* What the exercise asks *
Among the entries below, copy every line that carries the word "structures".

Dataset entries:
Relaxed structures from a DFT study of Ni(CO) adsorbed on Ni/Si-terminated NiSi(111) precovered with 13.0 Si per nm²

They can include metastable forms and reference structures, such as a clean host or a free molecule. Learned potentials proposed many of the starting structures, and made any amorphous part.

A slab (CNi43OSi63), relaxed in rev-vdW-DF2 with the first 51 atoms held:
108
Lattice="12.2077 0 0 -3.6401 9.4845 0 0 0 27.5" pbc="T T F"
Si 10.925 0.632 6
Si 5.643 3.794 6
Si 0.36 6.955 6
Ni 10.224 2.833 6.214
Ni 4.942 5.995 6.214
Ni -0.341 9.156 6.214
Si 5.426 0.475 6.349
Si 0.144 3.637 6.349
Si 7.069 6.798 6.349
Si 1.746 1.488 6.425
Si 8.671 4.65 6.425
Si 3.389 7.811 6.425
Ni 3.874 2.291 6.56
Ni -1.409 5.453 6.56
Ni 5.516 8.614 6.56
Si 8.455 1.331 6.774
Si 3.172 4.492 6.774
Si -2.11 7.654 6.774
Ni 6.365 2.25 7.511
Ni 1.083 5.412 7.511
Ni 8.008 8.573 7.511
Ni -0.119 1.743 7.78
Ni 6.806 4.905 7.78
Ni 1.523 8.066 7.78
Si 9.998 2.662 8.517
Si 4.716 5.824 8.517
Si -0.567 8.985 8.517
Ni 2.372 1.702 8.731
Ni 9.297 4.863 8.731
Ni 4.015 8.025 8.731
Si 6.102 0.357 8.942
Si 4.499 2.505 8.866
Si 0.82 3.518 8.942
Si -0.783 5.667 8.866
Si 7.745 6.68 8.942
Si 6.142 8.828 8.866
Ni 8.229 1.16 9.077
Ni 2.947 4.321 9.077
Ni -2.336 7.483 9.077
Si 0.603 0.2 9.291
Si 7.528 3.361 9.291
Si 2.246 6.522 9.291
Ni 10.721 1.119 10.028
Ni 5.438 4.28 10.028
Ni 0.156 7.441 10.028
Ni 4.236 0.612 10.296
Ni -1.046 3.773 10.296
Ni 5.879 6.934 10.296
Si 2.147 1.531 11.033
Si 9.072 4.692 11.033
Si 3.789 7.854 11.033
Ni 6.689 0.584 11.279
Si 8.834 1.344 11.346
Ni 1.418 3.736 11.258
Ni 8.332 6.902 11.283
Si -1.73 7.664 11.347
Si 3.561 4.5 11.353
Si 5.194 2.392 11.484
Si -0.088 5.544 11.504
Si 6.822 8.711 11.488
Ni 2.03 6.33 11.622
Ni 0.377 0.01 11.66
Si -0.307 2.217 11.737
Ni 7.318 3.178 11.68
Si 6.617 5.39 11.775
Si 1.336 8.543 11.775
Ni 9.802 3.109 12.529
Ni 4.482 6.265 12.536
Ni -0.778 9.439 12.509
Ni 3.315 2.601 12.769
Ni -1.967 5.763 12.8
Ni 4.93 8.919 12.783
Si 1.291 3.315 13.613
Si 6.547 0.215 13.669
Si 8.218 6.546 13.678
Si 9.479 1.17 13.872
Si 4.211 4.339 13.911
Si -1.113 7.545 13.868
Ni 7.414 8.802 13.944
Ni -0.545 1.875 13.971
Ni 5.764 2.479 13.957
Ni 6.402 5.039 14.014
Ni 0.496 5.714 13.971
Ni 1.051 8.271 14.017
Si 1.156 0.291 14.051
Si 8.091 3.388 14.054
Si 2.745 6.617 14.062
Si -1.318 4.148 14.314
Si 5.555 7.319 14.295
Si 3.834 1.032 14.354
Si 1.475 4.503 15.663
Si 6.404 1.396 15.922
Si 8.04 7.783 15.938
Si 10.866 0.652 16.027
Si 0.389 2.377 16.032
Si 7.533 5.439 15.972
Si 2.123 8.55 16.014
Si 8.735 1.773 16.109
Si 5.718 3.777 16.06
Si 0.188 6.999 16.051
Si -1.861 8.266 16.081
Si 3.66 4.947 16.203
Si 4.098 7.245 16.192
Si 2.396 1.043 16.303
Si 9.381 4.029 16.282
Ni -0.611 4.64 16.563
C -0.665 4.989 18.309
O -0.72 5.186 19.443

A slab (CNi43OSi63), relaxed in rev-vdW-DF2 with the first 51 atoms held:
108
Lattice="12.2077 0 0 -3.6401 9.4845 0 0 0 27.5" pbc="T T F"
Si 10.925 0.632 6
Si 5.643 3.794 6
Si 0.36 6.955 6
Ni 10.224 2.833 6.214
Ni 4.942 5.995 6.214
Ni -0.341 9.156 6.214
Si 5.426 0.475 6.349
Si 0.144 3.637 6.349
Si 7.069 6.798 6.349
Si 1.746 1.488 6.425
Si 8.671 4.65 6.425
Si 3.389 7.811 6.425
Ni 3.874 2.291 6.56
Ni -1.409 5.453 6.56
Ni 5.516 8.614 6.56
Si 8.455 1.331 6.774
Si 3.172 4.492 6.774
Si -2.11 7.654 6.774
Ni 6.365 2.25 7.511
Ni 1.083 5.412 7.511
Ni 8.008 8.573 7.511
Ni -0.119 1.743 7.78
Ni 6.806 4.905 7.78
Ni 1.523 8.066 7.78
Si 9.998 2.662 8.517
Si 4.716 5.824 8.517
Si -0.567 8.985 8.517
Ni 2.372 1.702 8.731
Ni 9.297 4.863 8.731
Ni 4.015 8.025 8.731
Si 6.102 0.357 8.942
Si 4.499 2.505 8.866
Si 0.82 3.518 8.942
Si -0.783 5.667 8.866
Si 7.745 6.68 8.942
Si 6.142 8.828 8.866
Ni 8.229 1.16 9.077
Ni 2.947 4.321 9.077
Ni -2.336 7.483 9.077
Si 0.603 0.2 9.291
Si 7.528 3.361 9.291
Si 2.246 6.522 9.291
Ni 10.721 1.119 10.028
Ni 5.438 4.28 10.028
Ni 0.156 7.441 10.028
Ni 4.236 0.612 10.296
Ni -1.046 3.773 10.296
Ni 5.879 6.934 10.296
Si 2.147 1.531 11.033
Si 9.072 4.692 11.033
Si 3.789 7.854 11.033
Ni 6.69 0.567 11.273
Ni 1.417 3.745 11.258
Ni 8.337 6.886 11.26
Si -1.724 7.68 11.341
Si 8.837 1.33 11.357
Si 3.563 4.509 11.355
Si 5.168 2.383 11.481
Si -0.081 5.555 11.466
Si 6.812 8.716 11.478
Ni 0.372 0.018 11.648
Ni 7.295 3.149 11.611
Si -0.302 2.233 11.744
Ni 2.034 6.34 11.659
Si 6.604 5.375 11.819
Si 1.337 8.557 11.799
Ni 9.778 3.122 12.521
Ni 4.506 6.263 12.545
Ni -0.787 9.441 12.525
Ni -1.949 5.764 12.747
Ni 3.282 2.612 12.773
Ni 4.939 8.924 12.835
Si 1.254 3.414 13.642
Si 8.266 6.666 13.598
Si 6.544 0.246 13.693
Si 9.499 1.199 13.866
Ni 5.725 2.48 13.923
Si 7.935 3.33 13.913
Si 4.162 4.335 13.915
Ni 0.493 5.667 13.935
Si -1.086 7.507 13.876
Ni 7.45 8.848 13.886
Si 1.138 0.25 14.04
Ni -0.544 1.895 13.954
Si 2.75 6.562 14.032
Ni 6.357 5.059 14.102
Ni 1.081 8.257 14.065
Si 3.857 1.03 14.328
Si -1.392 4.169 14.32
Si 5.607 7.322 14.336
Si 8.102 5.376 15.595
Si 0.603 2.249 15.901
Si 7.864 7.854 15.935
Si 10.858 0.78 16.024
Si 6.422 1.612 15.966
Si 8.772 2.066 16.026
Si 0.922 4.621 15.96
Si 2.212 8.728 16.03
Si 5.516 3.911 16.092
Si 3.279 4.817 16.143
Si 0.288 7.076 16.078
Si -1.928 8.134 16.066
Si 3.912 7.088 16.16
Si 2.488 0.882 16.295
Ni 6.135 6.307 16.444
Si 9.872 4.15 16.572
C 6.138 6.199 18.223
O 6.167 6.17 19.373

A slab (CNi43OSi63), relaxed in rev-vdW-DF2 with the first 51 atoms held:
108
Lattice="12.2077 0 0 -3.6401 9.4845 0 0 0 27.5" pbc="T T F"
Si 10.925 0.632 6
Si 5.643 3.794 6
Si 0.36 6.955 6
Ni 10.224 2.833 6.214
Ni 4.942 5.995 6.214
Ni -0.341 9.156 6.214
Si 5.426 0.475 6.349
Si 0.144 3.637 6.349
Si 7.069 6.798 6.349
Si 1.746 1.488 6.425
Si 8.671 4.65 6.425
Si 3.389 7.811 6.425
Ni 3.874 2.291 6.56
Ni -1.409 5.453 6.56
Ni 5.516 8.614 6.56
Si 8.455 1.331 6.774
Si 3.172 4.492 6.774
Si -2.11 7.654 6.774
Ni 6.365 2.25 7.511
Ni 1.083 5.412 7.511
Ni 8.008 8.573 7.511
Ni -0.119 1.743 7.78
Ni 6.806 4.905 7.78
Ni 1.523 8.066 7.78
Si 9.998 2.662 8.517
Si 4.716 5.824 8.517
Si -0.567 8.985 8.517
Ni 2.372 1.702 8.731
Ni 9.297 4.863 8.731
Ni 4.015 8.025 8.731
Si 6.102 0.357 8.942
Si 4.499 2.505 8.866
Si 0.82 3.518 8.942
Si -0.783 5.667 8.866
Si 7.745 6.68 8.942
Si 6.142 8.828 8.866
Ni 8.229 1.16 9.077
Ni 2.947 4.321 9.077
Ni -2.336 7.483 9.077
Si 0.603 0.2 9.291
Si 7.528 3.361 9.291
Si 2.246 6.522 9.291
Ni 10.721 1.119 10.028
Ni 5.438 4.28 10.028
Ni 0.156 7.441 10.028
Ni 4.236 0.612 10.296
Ni -1.046 3.773 10.296
Ni 5.879 6.934 10.296
Si 2.147 1.531 11.033
Si 9.072 4.692 11.033
Si 3.789 7.854 11.033
Ni 6.695 0.571 11.258
Si 8.841 1.334 11.35
Ni 1.404 3.74 11.284
Si 3.553 4.501 11.348
Ni 8.338 6.909 11.277
Si -1.726 7.674 11.355
Si 5.192 2.381 11.507
Si -0.116 5.548 11.487
Si 6.835 8.712 11.489
Ni 7.311 3.166 11.633
Ni 2.011 6.324 11.636
Ni 0.39 0.019 11.678
Si -0.309 2.23 11.777
Si 6.626 5.383 11.762
Si 1.336 8.54 11.753
Ni 9.767 3.104 12.529
Ni 4.508 6.284 12.511
Ni -0.76 9.435 12.534
Ni 3.308 2.601 12.8
Ni -1.996 5.771 12.79
Ni 4.954 8.914 12.776
Si 6.576 0.195 13.62
Si 1.282 3.387 13.686
Si 8.187 6.547 13.664
Si 4.213 4.362 13.841
Si 9.486 1.169 13.884
Ni 0.455 5.645 13.931
Si -1.092 7.509 13.898
Si 1.162 0.269 14.048
Ni -0.549 1.896 14.018
Ni 5.802 2.507 14.005
Ni 6.371 5.076 13.995
Si 2.736 6.553 13.957
Ni 1.098 8.201 13.997
Ni 7.424 8.808 13.963
Si 8.051 3.423 14.076
Si 3.951 1.007 14.332
Si -1.412 4.161 14.312
Si 5.501 7.334 14.352
Si 6.566 1.235 15.828
Si 1.121 4.638 15.919
Si 8.073 7.743 15.928
Si 2.362 8.431 15.91
Si 0.526 2.311 16.003
Si 5.485 3.919 16.02
Si 3.426 5.151 15.998
Si 7.444 5.41 15.993
Si 10.929 0.635 16.066
Si 8.817 1.781 16.119
Si 0.357 7.005 16.054
Si -1.791 8.107 16.145
Si 2.393 0.91 16.25
Si 9.38 4.06 16.252
Ni 4.496 1.8 16.535
Si 4.364 7.279 16.51
C 4.538 1.927 18.307
O 4.567 1.98 19.457

A slab (CNi43OSi63), relaxed in rev-vdW-DF2 with the first 51 atoms held:
108
Lattice="12.2077 0 0 -3.6401 9.4845 0 0 0 27.5" pbc="T T F"
Si 10.925 0.632 6
Si 5.643 3.794 6
Si 0.36 6.955 6
Ni 10.224 2.833 6.214
Ni 4.942 5.995 6.214
Ni -0.341 9.156 6.214
Si 5.426 0.475 6.349
Si 0.144 3.637 6.349
Si 7.069 6.798 6.349
Si 1.746 1.488 6.425
Si 8.671 4.65 6.425
Si 3.389 7.811 6.425
Ni 3.874 2.291 6.56
Ni -1.409 5.453 6.56
Ni 5.516 8.614 6.56
Si 8.455 1.331 6.774
Si 3.172 4.492 6.774
Si -2.11 7.654 6.774
Ni 6.365 2.25 7.511
Ni 1.083 5.412 7.511
Ni 8.008 8.573 7.511
Ni -0.119 1.743 7.78
Ni 6.806 4.905 7.78
Ni 1.523 8.066 7.78
Si 9.998 2.662 8.517
Si 4.716 5.824 8.517
Si -0.567 8.985 8.517
Ni 2.372 1.702 8.731
Ni 9.297 4.863 8.731
Ni 4.015 8.025 8.731
Si 6.102 0.357 8.942
Si 4.499 2.505 8.866
Si 0.82 3.518 8.942
Si -0.783 5.667 8.866
Si 7.745 6.68 8.942
Si 6.142 8.828 8.866
Ni 8.229 1.16 9.077
Ni 2.947 4.321 9.077
Ni -2.336 7.483 9.077
Si 0.603 0.2 9.291
Si 7.528 3.361 9.291
Si 2.246 6.522 9.291
Ni 10.721 1.119 10.028
Ni 5.438 4.28 10.028
Ni 0.156 7.441 10.028
Ni 4.236 0.612 10.296
Ni -1.046 3.773 10.296
Ni 5.879 6.934 10.296
Si 2.147 1.531 11.033
Si 9.072 4.692 11.033
Si 3.789 7.854 11.033
Ni 6.701 0.574 11.257
Ni 1.407 3.74 11.283
Si 3.553 4.503 11.348
Ni 8.331 6.906 11.279
Si -1.732 7.667 11.346
Si 8.844 1.338 11.353
Si 5.195 2.383 11.504
Si -0.103 5.549 11.488
Si 6.837 8.715 11.484
Ni 7.313 3.169 11.622
Ni 0.393 0.016 11.679
Ni 2.019 6.333 11.659
Si 1.336 8.54 11.736
Si -0.308 2.228 11.775
Si 6.619 5.383 11.776
Ni 9.765 3.103 12.536
Ni 4.504 6.279 12.509
Ni -0.763 9.432 12.529
Ni 3.317 2.602 12.8
Ni -1.996 5.758 12.784
Ni 4.959 8.924 12.768
Si 6.573 0.15 13.609
Si 1.295 3.385 13.68
Si 8.189 6.539 13.669
Si 9.493 1.178 13.914
Si 4.17 4.385 13.868
Ni 0.489 5.641 13.943
Si -1.087 7.493 13.872
Ni -0.522 1.876 14.014
Ni 5.776 2.552 13.974
Ni 6.333 5.111 14.018
Ni 1.097 8.197 13.97
Ni 7.406 8.803 13.957
Si 1.167 0.225 14.055
Si 8.023 3.456 14.059
Si 2.799 6.615 14.052
Si 3.963 0.986 14.316
Si -1.366 4.158 14.293
Si 5.477 7.357 14.354
Si 6.764 1.337 15.657
Si 1.113 4.621 15.94
Si 8.048 7.722 15.924
Si 0.612 2.276 15.97
Si 7.4 5.393 16.019
Si 0.301 6.976 16.026
Si 2.033 8.699 16.03
Si 11.004 0.615 16.06
Si 5.467 3.839 16.051
Si 3.419 5.109 16.079
Si -1.829 8.101 16.11
Si 8.945 1.78 16.212
Si 9.37 4.08 16.175
Si 2.462 0.87 16.287
Si 4.043 7.369 16.307
Ni 4.68 1.478 16.562
C 4.655 1.805 18.313
O 4.629 1.977 19.452

A slab (CNi43OSi63), relaxed in rev-vdW-DF2 with the first 51 atoms held:
108
Lattice="12.2077 0 0 -3.6401 9.4845 0 0 0 27.5" pbc="T T F"
Si 10.925 0.632 6
Si 5.643 3.794 6
Si 0.36 6.955 6
Ni 10.224 2.833 6.214
Ni 4.942 5.995 6.214
Ni -0.341 9.156 6.214
Si 5.426 0.475 6.349
Si 0.144 3.637 6.349
Si 7.069 6.798 6.349
Si 1.746 1.488 6.425
Si 8.671 4.65 6.425
Si 3.389 7.811 6.425
Ni 3.874 2.291 6.56
Ni -1.409 5.453 6.56
Ni 5.516 8.614 6.56
Si 8.455 1.331 6.774
Si 3.172 4.492 6.774
Si -2.11 7.654 6.774
Ni 6.365 2.25 7.511
Ni 1.083 5.412 7.511
Ni 8.008 8.573 7.511
Ni -0.119 1.743 7.78
Ni 6.806 4.905 7.78
Ni 1.523 8.066 7.78
Si 9.998 2.662 8.517
Si 4.716 5.824 8.517
Si -0.567 8.985 8.517
Ni 2.372 1.702 8.731
Ni 9.297 4.863 8.731
Ni 4.015 8.025 8.731
Si 6.102 0.357 8.942
Si 4.499 2.505 8.866
Si 0.82 3.518 8.942
Si -0.783 5.667 8.866
Si 7.745 6.68 8.942
Si 6.142 8.828 8.866
Ni 8.229 1.16 9.077
Ni 2.947 4.321 9.077
Ni -2.336 7.483 9.077
Si 0.603 0.2 9.291
Si 7.528 3.361 9.291
Si 2.246 6.522 9.291
Ni 10.721 1.119 10.028
Ni 5.438 4.28 10.028
Ni 0.156 7.441 10.028
Ni 4.236 0.612 10.296
Ni -1.046 3.773 10.296
Ni 5.879 6.934 10.296
Si 2.147 1.531 11.033
Si 9.072 4.692 11.033
Si 3.789 7.854 11.033
Ni 6.689 0.584 11.28
Si 8.834 1.344 11.347
Ni 1.418 3.736 11.257
Ni 8.333 6.902 11.283
Si -1.729 7.663 11.348
Si 3.561 4.5 11.353
Si 5.195 2.392 11.484
Si -0.087 5.544 11.504
Si 6.822 8.711 11.488
Ni 2.03 6.33 11.621
Ni 0.377 0.01 11.66
Si -0.307 2.217 11.737
Ni 7.318 3.178 11.68
Si 6.618 5.39 11.774
Si 1.337 8.543 11.775
Ni 9.803 3.109 12.529
Ni 4.482 6.265 12.536
Ni -0.778 9.439 12.509
Ni 3.317 2.6 12.768
Ni -1.966 5.763 12.8
Ni 4.93 8.919 12.783
Si 1.291 3.313 13.61
Si 6.548 0.215 13.669
Si 8.219 6.546 13.678
Si 9.48 1.17 13.871
Si 4.212 4.339 13.912
Si -1.112 7.545 13.868
Ni 7.414 8.802 13.943
Ni -0.545 1.874 13.971
Ni 5.764 2.479 13.956
Ni 6.404 5.038 14.014
Ni 0.496 5.714 13.972
Ni 1.052 8.271 14.018
Si 1.156 0.291 14.051
Si 8.094 3.388 14.055
Si 2.744 6.616 14.062
Si -1.318 4.147 14.316
Si 5.556 7.318 14.294
Si 3.834 1.032 14.353
Si 1.481 4.5 15.658
Si 6.406 1.396 15.922
Si 8.04 7.782 15.938
Si 10.867 0.652 16.027
Si 0.391 2.376 16.03
Si 7.537 5.437 15.971
Si 2.122 8.551 16.015
Si 8.736 1.776 16.109
Si 5.721 3.776 16.06
Si 0.187 6.999 16.051
Si -1.861 8.266 16.081
Si 3.663 4.945 16.206
Si 4.096 7.244 16.188
Si 2.398 1.042 16.304
Si 9.387 4.03 16.288
Ni -0.602 4.637 16.563
C -0.615 4.967 18.314
O -0.631 5.144 19.452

* Final answer *
Relaxed structures from a DFT study of Ni(CO) adsorbed on Ni/Si-terminated NiSi(111) precovered with 13.0 Si per nm²
They can include metastable forms and reference structures, such as a clean host or a free molecule. Learned potentials proposed many of the starting structures, and made any amorphous part.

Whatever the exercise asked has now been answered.